[Work item]:
Using the entries below, copy out all lines where "structures" is found.

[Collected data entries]
=== Begin Enclosure ===

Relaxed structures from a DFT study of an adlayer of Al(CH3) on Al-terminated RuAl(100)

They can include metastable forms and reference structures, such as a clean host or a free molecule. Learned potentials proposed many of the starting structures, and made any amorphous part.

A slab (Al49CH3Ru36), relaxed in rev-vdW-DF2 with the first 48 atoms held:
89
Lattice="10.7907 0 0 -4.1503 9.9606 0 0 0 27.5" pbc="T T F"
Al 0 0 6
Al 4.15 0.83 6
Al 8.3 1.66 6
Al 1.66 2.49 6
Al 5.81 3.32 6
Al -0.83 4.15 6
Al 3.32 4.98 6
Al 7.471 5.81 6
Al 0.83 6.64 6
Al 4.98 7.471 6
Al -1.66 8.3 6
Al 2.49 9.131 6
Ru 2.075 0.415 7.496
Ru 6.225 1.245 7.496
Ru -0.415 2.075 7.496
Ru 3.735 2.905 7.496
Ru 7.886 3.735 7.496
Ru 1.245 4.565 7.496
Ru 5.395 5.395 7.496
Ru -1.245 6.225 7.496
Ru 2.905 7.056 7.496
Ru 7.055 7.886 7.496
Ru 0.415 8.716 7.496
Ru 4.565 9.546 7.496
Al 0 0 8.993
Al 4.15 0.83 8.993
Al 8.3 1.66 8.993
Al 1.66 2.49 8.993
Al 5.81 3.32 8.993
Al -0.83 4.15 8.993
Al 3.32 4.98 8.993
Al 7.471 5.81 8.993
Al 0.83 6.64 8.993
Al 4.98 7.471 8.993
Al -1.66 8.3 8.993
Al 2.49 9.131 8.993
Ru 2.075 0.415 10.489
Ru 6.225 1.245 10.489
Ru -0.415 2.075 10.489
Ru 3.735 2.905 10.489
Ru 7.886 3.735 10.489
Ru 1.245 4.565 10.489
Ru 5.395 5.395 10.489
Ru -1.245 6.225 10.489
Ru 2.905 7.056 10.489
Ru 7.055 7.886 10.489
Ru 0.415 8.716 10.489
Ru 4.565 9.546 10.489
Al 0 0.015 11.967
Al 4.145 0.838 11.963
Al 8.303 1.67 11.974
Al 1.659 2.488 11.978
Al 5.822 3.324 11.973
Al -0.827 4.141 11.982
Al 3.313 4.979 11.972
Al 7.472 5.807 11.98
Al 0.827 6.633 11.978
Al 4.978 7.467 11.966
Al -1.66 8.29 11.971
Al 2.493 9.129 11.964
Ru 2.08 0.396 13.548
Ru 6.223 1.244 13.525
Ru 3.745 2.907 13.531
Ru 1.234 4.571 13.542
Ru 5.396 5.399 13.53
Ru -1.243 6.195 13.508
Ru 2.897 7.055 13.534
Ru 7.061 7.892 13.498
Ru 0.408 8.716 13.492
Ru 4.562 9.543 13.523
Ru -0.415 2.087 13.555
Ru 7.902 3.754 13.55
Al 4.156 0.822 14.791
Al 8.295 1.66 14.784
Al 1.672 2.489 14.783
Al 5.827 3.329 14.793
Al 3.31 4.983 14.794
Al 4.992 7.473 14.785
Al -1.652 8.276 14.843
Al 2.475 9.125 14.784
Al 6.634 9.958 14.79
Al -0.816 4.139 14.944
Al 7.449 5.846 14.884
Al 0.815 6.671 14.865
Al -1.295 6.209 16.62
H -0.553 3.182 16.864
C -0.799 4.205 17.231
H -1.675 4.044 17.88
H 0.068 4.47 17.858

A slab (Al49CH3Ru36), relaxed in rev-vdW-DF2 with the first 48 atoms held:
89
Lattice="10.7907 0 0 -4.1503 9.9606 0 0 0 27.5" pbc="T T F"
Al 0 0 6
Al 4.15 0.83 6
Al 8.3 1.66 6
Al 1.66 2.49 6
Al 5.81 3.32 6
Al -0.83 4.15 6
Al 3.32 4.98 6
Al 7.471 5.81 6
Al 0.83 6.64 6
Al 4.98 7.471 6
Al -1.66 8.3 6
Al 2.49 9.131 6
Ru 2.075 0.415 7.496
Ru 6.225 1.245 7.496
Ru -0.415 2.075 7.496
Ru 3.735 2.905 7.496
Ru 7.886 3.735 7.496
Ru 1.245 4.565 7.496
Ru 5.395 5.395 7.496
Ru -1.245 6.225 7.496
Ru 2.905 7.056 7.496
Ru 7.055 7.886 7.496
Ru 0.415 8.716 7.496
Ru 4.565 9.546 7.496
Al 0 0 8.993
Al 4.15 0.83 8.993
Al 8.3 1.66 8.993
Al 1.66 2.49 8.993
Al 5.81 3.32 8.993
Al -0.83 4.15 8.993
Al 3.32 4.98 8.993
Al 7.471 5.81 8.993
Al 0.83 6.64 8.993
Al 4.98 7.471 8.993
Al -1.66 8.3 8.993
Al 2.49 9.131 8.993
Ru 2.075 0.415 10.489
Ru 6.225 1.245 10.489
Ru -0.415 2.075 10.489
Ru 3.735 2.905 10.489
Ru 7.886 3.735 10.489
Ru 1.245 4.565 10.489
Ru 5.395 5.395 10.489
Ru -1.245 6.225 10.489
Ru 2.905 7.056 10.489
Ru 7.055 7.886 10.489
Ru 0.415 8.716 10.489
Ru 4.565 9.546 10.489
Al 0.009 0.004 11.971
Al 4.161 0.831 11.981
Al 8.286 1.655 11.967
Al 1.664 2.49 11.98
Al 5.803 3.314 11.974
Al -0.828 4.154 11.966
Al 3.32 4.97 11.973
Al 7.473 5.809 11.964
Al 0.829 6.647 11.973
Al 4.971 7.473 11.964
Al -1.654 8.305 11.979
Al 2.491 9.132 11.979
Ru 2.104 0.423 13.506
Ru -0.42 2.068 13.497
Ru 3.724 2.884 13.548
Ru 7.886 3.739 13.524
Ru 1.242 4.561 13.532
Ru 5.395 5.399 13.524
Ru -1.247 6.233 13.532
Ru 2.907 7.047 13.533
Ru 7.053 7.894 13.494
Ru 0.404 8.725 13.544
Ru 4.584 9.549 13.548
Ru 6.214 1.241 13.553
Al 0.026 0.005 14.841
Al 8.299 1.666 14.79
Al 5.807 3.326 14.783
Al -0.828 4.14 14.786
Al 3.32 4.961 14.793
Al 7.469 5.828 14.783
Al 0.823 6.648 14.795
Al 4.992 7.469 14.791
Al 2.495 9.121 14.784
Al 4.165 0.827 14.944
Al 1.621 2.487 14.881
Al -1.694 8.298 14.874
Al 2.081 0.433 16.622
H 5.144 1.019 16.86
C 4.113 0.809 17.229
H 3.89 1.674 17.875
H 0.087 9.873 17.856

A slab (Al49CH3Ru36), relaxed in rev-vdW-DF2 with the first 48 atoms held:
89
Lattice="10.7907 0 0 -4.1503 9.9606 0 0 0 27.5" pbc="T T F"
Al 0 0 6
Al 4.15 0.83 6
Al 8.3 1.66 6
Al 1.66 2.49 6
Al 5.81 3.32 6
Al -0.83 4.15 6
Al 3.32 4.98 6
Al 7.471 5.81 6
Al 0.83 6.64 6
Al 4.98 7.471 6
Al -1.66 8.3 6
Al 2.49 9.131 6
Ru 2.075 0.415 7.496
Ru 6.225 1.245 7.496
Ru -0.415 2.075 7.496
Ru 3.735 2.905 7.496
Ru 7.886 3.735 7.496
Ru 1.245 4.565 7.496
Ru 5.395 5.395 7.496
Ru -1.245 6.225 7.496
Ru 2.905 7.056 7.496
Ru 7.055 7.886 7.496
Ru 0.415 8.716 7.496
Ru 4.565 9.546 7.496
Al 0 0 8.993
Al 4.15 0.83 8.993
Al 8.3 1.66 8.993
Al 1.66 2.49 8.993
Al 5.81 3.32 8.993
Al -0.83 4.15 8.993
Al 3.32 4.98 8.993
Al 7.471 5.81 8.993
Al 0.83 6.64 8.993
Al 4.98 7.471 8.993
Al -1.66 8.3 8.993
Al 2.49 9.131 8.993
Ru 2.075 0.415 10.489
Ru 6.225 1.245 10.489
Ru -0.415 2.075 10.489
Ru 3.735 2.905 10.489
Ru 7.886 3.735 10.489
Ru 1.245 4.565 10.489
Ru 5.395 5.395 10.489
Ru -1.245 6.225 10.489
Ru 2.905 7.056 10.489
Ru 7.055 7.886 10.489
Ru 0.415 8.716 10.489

=== End Enclosure ===

[Written answer]:
Relaxed structures from a DFT study of an adlayer of Al(CH3) on Al-terminated RuAl(100)
They can include metastable forms and reference structures, such as a clean host or a free molecule. Learned potentials proposed many of the starting structures, and made any amorphous part.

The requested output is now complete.